◆ **INSTRUCTIONS TO FOLLOW**
I would like every line of the records below that contains the word "point" copied.

(Beginning of PROVIDED DATA)

Surrogate-model predictions for known or invented materials (not first-principles results)

Formula; Space group; Case; Functional; Remark; Result
orthorhombic LaCs2Mg3Ir2Pt; Amm2; -; ML-r2SCAN; -; bulk modulus 35.4 GPa
C5H10ErNO8; P21; -; ML-r²SCAN+rVV10; -; hole mass 8.7 m_e
Si(001)–HfNi2Si2 interface, with As segregation; -; -; ML-r2SCAN; -; interface energy 1.23 J/m²
junction between β-Ga0.75Al1.25O3 and β-Ga1.5Al0.5O3, coherently strained to (010)-oriented β-Al0.25Ga1.75O3; -; -; an ML model of a dielectric-dependent hybrid + SOC; this method failed a lab check; hole barrier from the first layer into the second -0.14 eV
a-ScPOx (Sc:P = 59:41); -; -; ML-r²SCAN+rVV10; a learned potential made the glass; formation energy -3.24 eV/atom
trigonal K2Cu2TiTe4; P321; -; ML-r²SCAN+rVV10; -; mean lattice thermal conductivity with one isotope of each element at 300 K by the Boltzmann equation in r2SCAN 0.74 W/(m K)
tetragonal MnF2; P42/mnm; neutral point defect V_Mn, Mn-rich growth conditions; ML-r²SCAN+U; -; formation energy 5.63 eV
trigonal Co2AlSi2(01-11) deposited on cubic GaAs(100); -; -; ML-r²SCAN+rVV10; this method failed a lab check; work of separation 1.82 J/m²
orthorhombic BaZr8Al6Zn8; Immm; -; ML-r2SCAN; -; shear modulus 58 GPa
SrFeAsO; Cmc21; -; ML-r²SCAN+U; -; predicted band gap 0.78 eV
amorphous Si69Na18Ti13 oxide; -; -; ML-r2SCAN; a learned potential made the glass; static dielectric constant 5.74
Sr5Al5Si; P-6m2; (20-21) surface; ML-RPBE; -; adsorption energy of H by RPBE -0.48 eV
trigonal Mg6Ti3O5N4; P-3m1; -; ML-r2SCAN; -; shear modulus 156 GPa
orthorhombic AgPaO3; Pnma; -; ML-r²SCAN0; without LO-TO splitting; highest zone-center phonon frequency 760 cm⁻¹
orthorhombic La2Mg2Ge7Au5; Fmm2; -; ML-r2SCAN; -; plasma frequency 3.21 eV
GaSiSe; Cmce; -; ML-r²SCAN+D4; -; formation energy -0.40 eV per atom
monoclinic KMgCoCl5; C2/c; -; ML-r²SCAN+U+rVV10; -; hole mass 7.6 m_e
amorphous HfO2 covered by crystalline CuAlC2, with 7 interfacial O atoms per nm²; -; -; ML-r2SCAN; a learned potential made the glass; unrelaxed work of separation 3.22 J/m²
rhombohedral Cs4CdCl6; R-3c; -; ML-r²SCAN+rVV10; -; bulk modulus 18.4 GPa
SrMg(CO3)2; R-3; La on Sr's site; ML-r²SCAN with HSE06 band edges; further charges may be stable; transition level above valence band (+1/0) 5.39 eV
orthorhombic Ta2Pt3Se8; Pbam; point defect W_Ta; ML-HSE06; further charges may be stable; transition level above valence band (+1/0) 0.98 eV
MgUS3; Pnma; -; ML-r²SCAN+rVV10; -; predicted band gap 0.32 eV
a-Sr-Al-O-N (cation ratio Sr:Al = 90:10, N/(N+O) = 0.18); -; -; ML-r²SCAN with HSE06's shift; "a learned potential made the glass; this method failed a lab check"; predicted Tauc gap 2.67 eV
triclinic Ca2Zn2As3; P-1; point defect V_As; ML-HSE06; further charges may be stable; transition level above valence band (0/-1) 0.56 eV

(End of PROVIDED DATA)

◆ **TASK RESPONSE**
tetragonal MnF2; P42/mnm; neutral point defect V_Mn, Mn-rich growth conditions; ML-r²SCAN+U; -; formation energy 5.63 eV
orthorhombic Ta2Pt3Se8; Pbam; point defect W_Ta; ML-HSE06; further charges may be stable; transition level above valence band (+1/0) 0.98 eV
triclinic Ca2Zn2As3; P-1; point defect V_As; ML-HSE06; further charges may be stable; transition level above valence band (0/-1) 0.56 eV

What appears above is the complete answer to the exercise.